What the task requires: Below are entries; copy exactly the lines from the one with "r2SCAN+rVV10 run on rhombohedral Ag3Bi3SnSe8" through the one with "r2SCAN+rVV10 run on rhombohedral ordered", both included, and leave out the rest.

Excerpted records:
Computed values

r2SCAN+rVV10 run on hexagonal CaGa2Sb2 (P6_3/mmc, hexagonal) finished: interband transition threshold = 1.07 eV, solar absorptivity of the opaque material = 57 %, VLT (10 nm film) = 24 %, spectral width of the hyperbolic regime = 0.00 eV, interband ε_2 averaged over 800–2500 nm = 1.1
r2SCAN+rVV10 run on rhombohedral Ag3Bi3SnSe8 (R-3m, rhombohedral) finished: interband transition threshold = 0.86 eV, solar absorptivity of the opaque material = 51 %, VLT (10 nm film) = 14 %, spectral width of the hyperbolic regime = 0.00 eV, interband ε_2 averaged over 800–2500 nm = 3.6
r2SCAN+rVV10 run on rhombohedral ordered SnTe0.5Se0.5 (R3m, rhombohedral) finished: interband transition threshold = 0.84 eV, solar absorptivity of the opaque material = 53 %, VLT (10 nm film) = 18 %, spectral width of the hyperbolic regime = 0.00 eV, interband ε_2 averaged over 800–2500 nm = 7.1
r²SCAN run on cubic ordered Ba0.5Ca0.5B6 (Fm-3m, cubic) finished: interband transition threshold = 2.09 eV, solar absorptivity of the opaque material = 71 %, VLT (10 nm film) = 58 %, interband ε_2 averaged over 800–2500 nm = 0.02
r2SCAN+rVV10 run on trigonal Zr3Te2S4 (P3m1, trigonal) finished: interband transition threshold = 0.61 eV, solar absorptivity of the opaque material = 63 %, VLT (10 nm film) = 53 %, spectral width of the hyperbolic regime = 0.00 eV, interband ε_2 averaged over 800–2500 nm = 8.7
r2SCAN+rVV10 run on orthorhombic YAuGeTe3 (Cmcm, orthorhombic) finished: interband transition threshold = 0.64 eV, solar absorptivity of the opaque material = 57 %, VLT (10 nm film) = 23 %, spectral width of the hyperbolic regime = 0.00 eV, interband ε_2 averaged over 800–2500 nm = 2.9
r²SCAN run on tetragonal Bi2ZnO6 (P4_2/mnm, tetragonal) finished: interband transition threshold = 0.69 eV, solar absorptivity of the opaque material = 78 %, VLT (10 nm film) = 69 %, spectral width of the hyperbolic regime = 0.00 eV, interband ε_2 averaged over 800–2500 nm = 2.0
r²SCAN run on rhombohedral CoAuSe2 (R-3m, rhombohedral) finished: interband transition threshold = 1.09 eV, solar absorptivity of the opaque material = 58 %, VLT (10 nm film) = 26 %, spectral width of the hyperbolic regime = 0.00 eV, interband ε_2 averaged over 800–2500 nm = 3.3
r²SCAN run on monoclinic AgCuS4 (P2/c, monoclinic) finished: interband transition threshold = 0.38 eV, negative of the ratio of the real to the imaginary part of the permittivity at 633 nm = 0.14, solar absorptivity of the opaque material = 62 %, VLT (10 nm film) = 73 %, spectral width of the hyperbolic regime = 0.00 eV, interband ε_2 averaged over 800–2500 nm = 21
r2SCAN+rVV10 run on trigonal Ca3Cu2Sn2P4 (P-3m1, trigonal) finished: interband transition threshold = 1.46 eV, solar absorptivity of the opaque material = 61 %, VLT (10 nm film) = 30 %, spectral width of the hyperbolic regime = 0.00 eV, interband ε_2 averaged over 800–2500 nm = 0.39
r²SCAN run on monoclinic CuAuTe2Se2 (P2/c, monoclinic) finished: interband transition threshold = 0.30 eV, solar absorptivity of the opaque material = 50 %, VLT (10 nm film) = 28 %, spectral width of the hyperbolic regime = 0.00 eV, interband ε_2 averaged over 800–2500 nm = 25
r²SCAN run on TmH3 (P-3c1) finished: interband transition threshold = 2.12 eV, solar absorptivity of the opaque material = 77 %, VLT (10 nm film) = 75 %, spectral width of the hyperbolic regime = 0.00 eV, interband ε_2 averaged over 800–2500 nm = 0.00
r²SCAN run on hexagonal Ca2CuBe2P3 (P6_3/mmc, hexagonal) finished: interband transition threshold = 1.93 eV, solar absorptivity of the opaque material = 67 %, VLT (10 nm film) = 42 %, spectral width of the hyperbolic regime = 0.00 eV, interband ε_2 averaged over 800–2500 nm = 0.08
r²SCAN run on trigonal CuZnGaF6 (P-31c, trigonal) finished: interband transition threshold = 7.08 eV, solar absorptivity of the opaque material = 94 %, VLT (10 nm film) = 95 %, spectral width of the hyperbolic regime = 0.00 eV, interband ε_2 averaged over 800–2500 nm = 0.50
r2SCAN+rVV10 run on monoclinic Ba2CuAs2 (C2/m, monoclinic) finished: interband transition threshold = 0.81 eV, solar absorptivity of the opaque material = 61 %, VLT (10 nm film) = 32 %, spectral width of the hyperbolic regime = 0.00 eV, interband ε_2 averaged over 800–2500 nm = 2.8
r2SCAN+rVV10 run on monoclinic Tl2Sn3Te4 (C2/m, monoclinic) finished: interband transition threshold = 0.71 eV, solar absorptivity of the opaque material = 44 %, VLT (10 nm film) = 12 %, spectral width of the hyperbolic regime = 0.00 eV, interband ε_2 averaged over 800–2500 nm = 13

Answer for the task:
r2SCAN+rVV10 run on rhombohedral Ag3Bi3SnSe8 (R-3m, rhombohedral) finished: interband transition threshold = 0.86 eV, solar absorptivity of the opaque material = 51 %, VLT (10 nm film) = 14 %, spectral width of the hyperbolic regime = 0.00 eV, interband ε_2 averaged over 800–2500 nm = 3.6
r2SCAN+rVV10 run on rhombohedral ordered SnTe0.5Se0.5 (R3m, rhombohedral) finished: interband transition threshold = 0.84 eV, solar absorptivity of the opaque material = 53 %, VLT (10 nm film) = 18 %, spectral width of the hyperbolic regime = 0.00 eV, interband ε_2 averaged over 800–2500 nm = 7.1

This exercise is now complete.